Check each line of the listing for the string "conduction", then state how many lines have it. Only the number is wanted.

--- Provided entries ---

Compound, Space group, Case, Method, Remark, Result
Al4P2AsSb, I-4, -, PET-OMAD-S (machine-learned potential), -, E_f -0.40 eV per atom
TiV2CN2, Cm, -, PBEsol+DMFT, -, calculated VBM–CBM gap 0.00 eV
Pb5ZnSe6, C2/m, on the lattice of Pb5CdSe6, hybrid DFT (HSE06), -, average nearest-neighbor distance 2.862 angstrom; mean bond length between the Zn site and its 6 nearest neighbours 2.798 angstrom
Zn5S2Te3, Imm2, -, DFT (r2SCAN), -, conduction-band effective mass 0.14 m_e
KTaO3, R-3, -, DFT (r2SCAN), -, frequency of the lowest Γ-point optical mode (negative values denote imaginary frequencies) 96.98 cm^-1
Cd7S4Te3, Imm2, -, SOGGA, -, hole effective mass (harmonic mean over directions) 0.179 m_e
Zr2CuAl2, P4/mbm, -, DFT-PBEsol, -, frequency of the lowest Γ-point optical mode (negative values denote imaginary frequencies) 49.24 cm^-1
VIrMn, P6_3/mmc, -, mBEEF, -, V/N 12.2 A^3/atom
Sc3Zn4Si2, P-62m, -, r2SCAN+SOC, -, E_f -0.61 eV per atom
Cd2Mg2S3Se, Pmm2, -, LMBJ, -, calculated VBM–CBM gap 3.09 eV
Y6SbO12, R-3, -, DFT (LDA), -, average DOS within approximately ±0.4 eV of the Fermi level 0.513 states/eV per atom
Sr2Ir2ZnCd3, Pm, -, DFT (r2SCAN), -, mean Zn–neighbor distance (6 nearest neighbors) 2.693 angstrom; mean Cd–neighbor distance (6 nearest neighbors) 2.831 angstrom
Ni2CuIn, P4/mmm, -, DFT (LDA), -, average DOS within approximately ±0.2 eV of the Fermi level 0.340 states/eV per atom; mean Fermi velocity ⟨vF⟩ 4.443 10⁵ m/s
MnSiO3, R-3, "+1.6% biaxial strain in the (0001) plane, other dimensions held", HISS, -, frequency of the lowest Γ-point optical mode (negative values denote imaginary frequencies) 171.0 cm^-1
CsInBr2, C2/c, -, DFT (LDA), doubtful: it relaxed to a cell whose proportions differ from the given one's by over 8%, V/N 35.9 A^3/atom
Ba2MgCdGa6, C222, -, WC, doubtful: it includes the strain energy of another functional's geometry, mixing energy relative to BaMgGa3 and BaCdGa3 in the I-4m2 structure 1.790 meV per atom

Within HSE06, PbTiBa₂O₆ (Fm3̄m, No. 225) is found to have a calculated smallest valence-to-conduction band gap at the same k-point of 2.997 eV. Within HSE06, SrAl2Te4 (I422) (on the lattice of CaAl2Te4) is found to have a calculated smallest valence-to-conduction band gap at the same k-point of 2.304 eV. Zn₃S₂Se (I4̄m2, No. 119) (-1.5% biaxial strain parallel to (100), zero out-of-plane strain) was studied in BLYP+D3(BJ), where its calculated smallest valence-to-conduction band gap at the same k-point equals 2.001 eV. Within r2SCAN0+SOC, Pb4CdSTe4 (R-3m) (+3% uniaxial strain along [1-100], other dimensions held) is found to have a calculated smallest valence-to-conduction band gap at the same k-point of 1.143 eV, an E_strained − E_unstrained of 2.485 meV/atom and a stress along the uniaxial loading direction (positive for tension) of 0.858 GPa.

---

▶ [Written response]: 2